Go over the data and copy out each line with "oxide" in it.
======== Information given ========
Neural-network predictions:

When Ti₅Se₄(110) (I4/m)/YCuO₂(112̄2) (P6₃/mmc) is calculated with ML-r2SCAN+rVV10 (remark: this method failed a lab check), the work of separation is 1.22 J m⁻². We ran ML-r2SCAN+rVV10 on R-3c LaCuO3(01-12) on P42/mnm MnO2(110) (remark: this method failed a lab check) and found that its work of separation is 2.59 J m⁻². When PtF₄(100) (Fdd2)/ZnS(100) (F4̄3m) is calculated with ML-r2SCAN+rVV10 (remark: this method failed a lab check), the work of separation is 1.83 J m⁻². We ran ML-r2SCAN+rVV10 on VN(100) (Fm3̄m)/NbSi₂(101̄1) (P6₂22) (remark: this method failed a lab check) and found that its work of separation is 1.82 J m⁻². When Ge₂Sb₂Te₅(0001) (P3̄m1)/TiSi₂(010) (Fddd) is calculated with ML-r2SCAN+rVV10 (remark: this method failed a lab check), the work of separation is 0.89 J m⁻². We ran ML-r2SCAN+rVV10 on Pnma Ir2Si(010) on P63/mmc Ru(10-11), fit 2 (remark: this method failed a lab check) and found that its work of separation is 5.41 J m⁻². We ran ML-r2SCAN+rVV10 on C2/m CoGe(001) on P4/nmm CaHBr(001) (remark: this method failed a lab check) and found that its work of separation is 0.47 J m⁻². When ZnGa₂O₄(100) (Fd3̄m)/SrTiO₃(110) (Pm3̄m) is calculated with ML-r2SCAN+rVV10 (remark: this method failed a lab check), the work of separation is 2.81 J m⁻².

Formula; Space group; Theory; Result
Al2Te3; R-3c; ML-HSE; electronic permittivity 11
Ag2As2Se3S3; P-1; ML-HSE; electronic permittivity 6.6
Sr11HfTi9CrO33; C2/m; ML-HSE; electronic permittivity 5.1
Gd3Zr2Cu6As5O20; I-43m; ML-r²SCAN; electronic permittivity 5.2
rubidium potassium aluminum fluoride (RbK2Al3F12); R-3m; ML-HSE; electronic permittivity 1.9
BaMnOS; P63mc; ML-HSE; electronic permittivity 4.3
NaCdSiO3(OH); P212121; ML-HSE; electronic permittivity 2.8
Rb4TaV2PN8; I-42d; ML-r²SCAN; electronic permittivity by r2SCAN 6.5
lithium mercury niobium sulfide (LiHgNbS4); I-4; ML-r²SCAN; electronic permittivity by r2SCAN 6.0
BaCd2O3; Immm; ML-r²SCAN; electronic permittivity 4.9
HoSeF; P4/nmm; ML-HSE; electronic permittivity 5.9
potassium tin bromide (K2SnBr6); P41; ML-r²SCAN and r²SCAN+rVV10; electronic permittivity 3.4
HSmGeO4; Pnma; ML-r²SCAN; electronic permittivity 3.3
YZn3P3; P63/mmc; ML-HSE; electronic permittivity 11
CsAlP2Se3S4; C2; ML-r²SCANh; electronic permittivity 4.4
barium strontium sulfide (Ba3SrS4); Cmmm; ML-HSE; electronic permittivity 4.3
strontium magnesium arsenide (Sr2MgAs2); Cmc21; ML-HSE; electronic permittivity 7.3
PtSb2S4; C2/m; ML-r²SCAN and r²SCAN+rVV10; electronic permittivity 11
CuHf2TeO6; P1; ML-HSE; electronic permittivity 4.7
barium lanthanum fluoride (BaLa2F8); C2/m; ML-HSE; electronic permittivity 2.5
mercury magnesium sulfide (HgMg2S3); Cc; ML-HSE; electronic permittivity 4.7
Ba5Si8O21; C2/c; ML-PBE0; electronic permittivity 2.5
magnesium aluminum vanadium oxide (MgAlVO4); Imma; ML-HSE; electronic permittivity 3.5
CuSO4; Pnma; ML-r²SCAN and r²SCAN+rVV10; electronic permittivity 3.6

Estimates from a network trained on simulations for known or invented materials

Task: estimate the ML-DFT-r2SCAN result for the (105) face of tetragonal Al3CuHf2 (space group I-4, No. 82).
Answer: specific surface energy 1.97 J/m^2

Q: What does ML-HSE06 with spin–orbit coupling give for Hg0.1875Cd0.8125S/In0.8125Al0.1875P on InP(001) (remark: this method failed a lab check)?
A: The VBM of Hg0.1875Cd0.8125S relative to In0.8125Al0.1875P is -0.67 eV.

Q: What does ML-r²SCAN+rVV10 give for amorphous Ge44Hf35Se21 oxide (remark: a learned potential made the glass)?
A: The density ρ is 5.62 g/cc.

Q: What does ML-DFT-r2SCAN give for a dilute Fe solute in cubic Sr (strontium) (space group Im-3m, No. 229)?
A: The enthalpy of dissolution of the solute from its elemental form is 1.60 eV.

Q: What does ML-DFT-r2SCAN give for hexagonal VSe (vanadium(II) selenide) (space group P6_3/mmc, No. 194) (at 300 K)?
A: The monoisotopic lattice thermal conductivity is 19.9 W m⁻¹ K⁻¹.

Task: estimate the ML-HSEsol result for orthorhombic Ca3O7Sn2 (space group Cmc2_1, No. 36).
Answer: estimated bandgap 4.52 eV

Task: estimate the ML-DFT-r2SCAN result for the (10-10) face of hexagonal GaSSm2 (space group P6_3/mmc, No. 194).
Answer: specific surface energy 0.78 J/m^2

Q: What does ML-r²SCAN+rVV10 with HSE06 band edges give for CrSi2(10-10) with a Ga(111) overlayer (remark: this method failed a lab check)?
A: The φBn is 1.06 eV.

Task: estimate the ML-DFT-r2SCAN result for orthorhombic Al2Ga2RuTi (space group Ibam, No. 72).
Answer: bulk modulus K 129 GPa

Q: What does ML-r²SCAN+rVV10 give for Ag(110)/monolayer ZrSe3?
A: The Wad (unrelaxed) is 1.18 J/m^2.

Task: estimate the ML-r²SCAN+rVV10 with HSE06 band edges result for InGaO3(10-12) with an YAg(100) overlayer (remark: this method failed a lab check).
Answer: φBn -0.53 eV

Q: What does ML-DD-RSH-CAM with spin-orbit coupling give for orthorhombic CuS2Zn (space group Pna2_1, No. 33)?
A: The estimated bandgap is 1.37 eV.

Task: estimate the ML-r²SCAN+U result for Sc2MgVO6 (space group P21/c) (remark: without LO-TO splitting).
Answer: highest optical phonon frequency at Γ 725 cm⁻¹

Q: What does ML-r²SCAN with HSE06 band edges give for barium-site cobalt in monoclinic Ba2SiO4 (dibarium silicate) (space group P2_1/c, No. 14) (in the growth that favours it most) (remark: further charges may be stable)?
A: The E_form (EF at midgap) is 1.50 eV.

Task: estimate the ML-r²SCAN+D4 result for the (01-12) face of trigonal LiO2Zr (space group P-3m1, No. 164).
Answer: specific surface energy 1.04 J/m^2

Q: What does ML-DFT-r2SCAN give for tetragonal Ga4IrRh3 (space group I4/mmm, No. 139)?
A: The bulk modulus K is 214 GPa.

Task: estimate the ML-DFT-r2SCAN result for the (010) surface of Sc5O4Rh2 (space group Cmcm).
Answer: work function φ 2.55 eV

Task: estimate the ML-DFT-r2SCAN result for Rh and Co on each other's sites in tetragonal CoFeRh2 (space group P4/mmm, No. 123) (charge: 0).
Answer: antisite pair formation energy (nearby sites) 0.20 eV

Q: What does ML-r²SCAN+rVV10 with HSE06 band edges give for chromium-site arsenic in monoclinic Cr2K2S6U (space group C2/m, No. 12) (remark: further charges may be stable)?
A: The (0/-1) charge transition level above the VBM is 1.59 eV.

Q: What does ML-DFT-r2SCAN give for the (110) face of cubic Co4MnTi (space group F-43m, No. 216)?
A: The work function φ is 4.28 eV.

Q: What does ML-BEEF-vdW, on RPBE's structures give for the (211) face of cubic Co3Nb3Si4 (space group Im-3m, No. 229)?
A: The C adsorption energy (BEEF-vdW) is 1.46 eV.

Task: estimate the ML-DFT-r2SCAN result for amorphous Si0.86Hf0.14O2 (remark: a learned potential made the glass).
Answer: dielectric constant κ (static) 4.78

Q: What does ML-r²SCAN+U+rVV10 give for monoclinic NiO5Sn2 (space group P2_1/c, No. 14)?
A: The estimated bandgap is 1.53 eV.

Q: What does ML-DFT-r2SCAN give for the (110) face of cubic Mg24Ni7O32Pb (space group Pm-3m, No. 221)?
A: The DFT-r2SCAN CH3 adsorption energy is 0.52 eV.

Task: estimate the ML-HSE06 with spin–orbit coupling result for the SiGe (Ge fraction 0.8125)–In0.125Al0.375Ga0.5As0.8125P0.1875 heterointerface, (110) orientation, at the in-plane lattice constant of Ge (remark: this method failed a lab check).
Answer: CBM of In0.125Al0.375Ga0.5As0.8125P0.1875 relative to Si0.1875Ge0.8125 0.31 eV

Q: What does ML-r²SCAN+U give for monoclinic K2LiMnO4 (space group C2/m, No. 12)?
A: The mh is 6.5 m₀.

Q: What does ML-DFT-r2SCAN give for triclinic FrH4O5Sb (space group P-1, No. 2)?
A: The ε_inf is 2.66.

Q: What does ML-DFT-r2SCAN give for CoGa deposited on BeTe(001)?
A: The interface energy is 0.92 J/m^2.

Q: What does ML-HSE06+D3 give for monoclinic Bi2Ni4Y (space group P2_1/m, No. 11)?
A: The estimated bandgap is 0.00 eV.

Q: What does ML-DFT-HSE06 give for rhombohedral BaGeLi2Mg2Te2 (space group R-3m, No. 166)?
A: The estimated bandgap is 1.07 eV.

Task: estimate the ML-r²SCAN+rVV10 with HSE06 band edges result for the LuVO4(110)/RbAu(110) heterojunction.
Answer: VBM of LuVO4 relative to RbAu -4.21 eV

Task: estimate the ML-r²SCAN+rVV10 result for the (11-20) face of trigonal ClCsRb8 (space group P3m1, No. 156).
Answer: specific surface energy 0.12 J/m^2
========
Written response:
magnesium aluminum vanadium oxide (MgAlVO4); Imma; ML-HSE; electronic permittivity 3.5
Q: What does ML-r²SCAN+rVV10 give for amorphous Ge44Hf35Se21 oxide (remark: a learned potential made the glass)?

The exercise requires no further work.